▶ TASK: Please retype every entry, keeping each one exactly as written.

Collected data

_____

Estimated by a model fitted to DFT

Task: estimate the ML-predicted HSE06 result for Hf on Ga's site next to interstitial O in wurtzite GaN (P63mc).
Answer: charge-conserving binding energy for Hf_Ga(+1) + O_i(-2) → Hf_Ga–O_i(-1) 1.67 eV

Task: estimate the ML-estimated HSE06 result for the Cu_Hf-Ni_i complex in monoclinic HfO2.
Answer: complex binding energy with E_F at mid-gap 2.15 eV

_____

▶ THE COMPLETED TASK:
Estimated by a model fitted to DFT

Task: estimate the ML-predicted HSE06 result for Hf on Ga's site next to interstitial O in wurtzite GaN (P63mc).
Answer: charge-conserving binding energy for Hf_Ga(+1) + O_i(-2) → Hf_Ga–O_i(-1) 1.67 eV

Task: estimate the ML-estimated HSE06 result for the Cu_Hf-Ni_i complex in monoclinic HfO2.
Answer: complex binding energy with E_F at mid-gap 2.15 eV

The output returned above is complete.